**Exercise instructions**: Check each line of the material below for "PBEsol" and copy those where it appears.

**Supplied records**:
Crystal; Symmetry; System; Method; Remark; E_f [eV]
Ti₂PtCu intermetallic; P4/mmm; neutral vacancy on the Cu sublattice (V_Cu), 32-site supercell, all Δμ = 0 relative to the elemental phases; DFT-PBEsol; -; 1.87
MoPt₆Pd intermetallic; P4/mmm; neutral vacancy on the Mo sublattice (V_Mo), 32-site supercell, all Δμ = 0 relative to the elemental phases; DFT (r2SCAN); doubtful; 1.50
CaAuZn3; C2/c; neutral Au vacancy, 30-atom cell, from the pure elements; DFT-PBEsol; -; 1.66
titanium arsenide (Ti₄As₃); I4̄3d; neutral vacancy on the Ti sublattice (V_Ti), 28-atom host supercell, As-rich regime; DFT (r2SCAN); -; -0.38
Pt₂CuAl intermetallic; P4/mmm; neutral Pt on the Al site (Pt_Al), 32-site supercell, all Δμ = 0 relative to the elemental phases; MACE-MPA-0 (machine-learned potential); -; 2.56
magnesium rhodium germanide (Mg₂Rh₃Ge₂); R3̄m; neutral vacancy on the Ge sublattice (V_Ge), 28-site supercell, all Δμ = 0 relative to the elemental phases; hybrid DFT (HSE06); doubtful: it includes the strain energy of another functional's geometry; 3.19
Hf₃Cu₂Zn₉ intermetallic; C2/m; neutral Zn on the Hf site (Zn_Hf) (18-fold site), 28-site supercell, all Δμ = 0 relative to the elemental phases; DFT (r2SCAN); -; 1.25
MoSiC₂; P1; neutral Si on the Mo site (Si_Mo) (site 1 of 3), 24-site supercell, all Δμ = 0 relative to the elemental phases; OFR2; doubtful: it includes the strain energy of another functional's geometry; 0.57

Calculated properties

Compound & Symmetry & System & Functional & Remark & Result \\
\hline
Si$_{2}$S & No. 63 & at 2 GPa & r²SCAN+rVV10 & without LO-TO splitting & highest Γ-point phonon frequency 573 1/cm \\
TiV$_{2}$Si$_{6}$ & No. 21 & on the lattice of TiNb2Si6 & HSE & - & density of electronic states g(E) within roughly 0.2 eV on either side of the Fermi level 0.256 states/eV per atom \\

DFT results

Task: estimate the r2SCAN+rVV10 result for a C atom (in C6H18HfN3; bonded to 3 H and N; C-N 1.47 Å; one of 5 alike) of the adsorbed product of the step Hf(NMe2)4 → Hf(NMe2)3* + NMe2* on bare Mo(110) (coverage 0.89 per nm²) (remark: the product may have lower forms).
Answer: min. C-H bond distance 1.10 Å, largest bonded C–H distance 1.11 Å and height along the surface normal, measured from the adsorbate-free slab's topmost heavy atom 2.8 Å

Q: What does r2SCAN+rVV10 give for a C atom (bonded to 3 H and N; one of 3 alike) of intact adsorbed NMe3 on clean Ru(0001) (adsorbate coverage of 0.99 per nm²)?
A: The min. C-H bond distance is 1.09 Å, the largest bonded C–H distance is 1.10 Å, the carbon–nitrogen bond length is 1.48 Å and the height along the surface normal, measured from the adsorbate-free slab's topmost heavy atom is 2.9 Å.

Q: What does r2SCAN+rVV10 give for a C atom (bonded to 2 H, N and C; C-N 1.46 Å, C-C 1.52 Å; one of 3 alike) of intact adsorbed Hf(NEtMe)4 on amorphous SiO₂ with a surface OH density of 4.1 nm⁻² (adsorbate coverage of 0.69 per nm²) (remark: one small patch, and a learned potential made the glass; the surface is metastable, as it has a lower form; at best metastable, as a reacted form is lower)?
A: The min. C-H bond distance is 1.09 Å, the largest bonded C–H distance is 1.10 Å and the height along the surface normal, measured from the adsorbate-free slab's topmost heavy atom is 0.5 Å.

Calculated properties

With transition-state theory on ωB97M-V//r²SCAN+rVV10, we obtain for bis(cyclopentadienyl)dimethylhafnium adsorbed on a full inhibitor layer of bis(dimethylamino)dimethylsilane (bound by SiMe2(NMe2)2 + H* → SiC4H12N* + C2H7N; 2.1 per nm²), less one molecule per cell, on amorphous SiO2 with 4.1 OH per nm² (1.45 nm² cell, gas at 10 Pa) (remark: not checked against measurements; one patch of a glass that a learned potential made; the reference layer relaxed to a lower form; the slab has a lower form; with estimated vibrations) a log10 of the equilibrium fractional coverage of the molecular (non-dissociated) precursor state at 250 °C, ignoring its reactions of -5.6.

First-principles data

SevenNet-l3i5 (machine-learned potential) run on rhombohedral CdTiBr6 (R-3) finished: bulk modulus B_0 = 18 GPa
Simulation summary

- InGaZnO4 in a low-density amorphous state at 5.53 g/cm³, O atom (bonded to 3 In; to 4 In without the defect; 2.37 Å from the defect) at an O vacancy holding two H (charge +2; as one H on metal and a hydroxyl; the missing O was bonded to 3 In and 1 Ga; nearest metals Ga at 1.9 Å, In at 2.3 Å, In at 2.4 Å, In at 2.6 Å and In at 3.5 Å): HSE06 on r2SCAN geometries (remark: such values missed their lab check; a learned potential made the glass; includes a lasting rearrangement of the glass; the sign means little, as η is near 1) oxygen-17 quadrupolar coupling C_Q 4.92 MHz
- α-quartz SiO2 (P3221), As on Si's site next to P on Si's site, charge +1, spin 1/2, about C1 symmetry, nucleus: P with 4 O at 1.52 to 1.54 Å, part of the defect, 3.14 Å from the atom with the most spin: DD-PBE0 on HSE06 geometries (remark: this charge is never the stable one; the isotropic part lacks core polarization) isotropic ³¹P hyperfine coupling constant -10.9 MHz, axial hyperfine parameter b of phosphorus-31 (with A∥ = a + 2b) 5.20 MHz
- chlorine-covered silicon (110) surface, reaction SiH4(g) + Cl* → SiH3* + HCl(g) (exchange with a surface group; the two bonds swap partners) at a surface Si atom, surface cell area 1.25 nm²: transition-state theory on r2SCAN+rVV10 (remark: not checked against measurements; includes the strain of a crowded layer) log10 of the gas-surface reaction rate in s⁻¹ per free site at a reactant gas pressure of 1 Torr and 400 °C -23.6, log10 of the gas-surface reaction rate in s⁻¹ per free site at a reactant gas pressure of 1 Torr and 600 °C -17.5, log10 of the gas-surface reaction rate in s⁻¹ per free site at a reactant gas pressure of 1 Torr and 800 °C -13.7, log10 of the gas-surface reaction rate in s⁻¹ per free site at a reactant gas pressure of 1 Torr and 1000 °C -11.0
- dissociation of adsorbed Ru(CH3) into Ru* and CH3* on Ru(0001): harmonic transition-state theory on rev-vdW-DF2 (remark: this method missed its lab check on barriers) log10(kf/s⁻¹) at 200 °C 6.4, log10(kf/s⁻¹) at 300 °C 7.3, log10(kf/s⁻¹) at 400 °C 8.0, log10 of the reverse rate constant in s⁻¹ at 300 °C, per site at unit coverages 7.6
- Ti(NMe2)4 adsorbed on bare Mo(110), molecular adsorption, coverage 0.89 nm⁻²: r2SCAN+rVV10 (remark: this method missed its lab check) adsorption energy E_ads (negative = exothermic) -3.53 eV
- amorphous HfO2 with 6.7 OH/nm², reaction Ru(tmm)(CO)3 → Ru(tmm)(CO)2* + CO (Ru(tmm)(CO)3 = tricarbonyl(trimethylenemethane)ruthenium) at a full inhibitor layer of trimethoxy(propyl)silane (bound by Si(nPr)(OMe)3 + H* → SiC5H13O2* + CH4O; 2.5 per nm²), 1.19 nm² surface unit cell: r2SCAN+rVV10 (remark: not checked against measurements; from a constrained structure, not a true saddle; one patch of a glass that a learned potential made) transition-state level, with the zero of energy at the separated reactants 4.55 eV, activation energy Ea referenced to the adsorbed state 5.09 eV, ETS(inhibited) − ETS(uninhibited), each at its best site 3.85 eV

**Response area**:
Ti₂PtCu intermetallic; P4/mmm; neutral vacancy on the Cu sublattice (V_Cu), 32-site supercell, all Δμ = 0 relative to the elemental phases; DFT-PBEsol; -; 1.87
CaAuZn3; C2/c; neutral Au vacancy, 30-atom cell, from the pure elements; DFT-PBEsol; -; 1.66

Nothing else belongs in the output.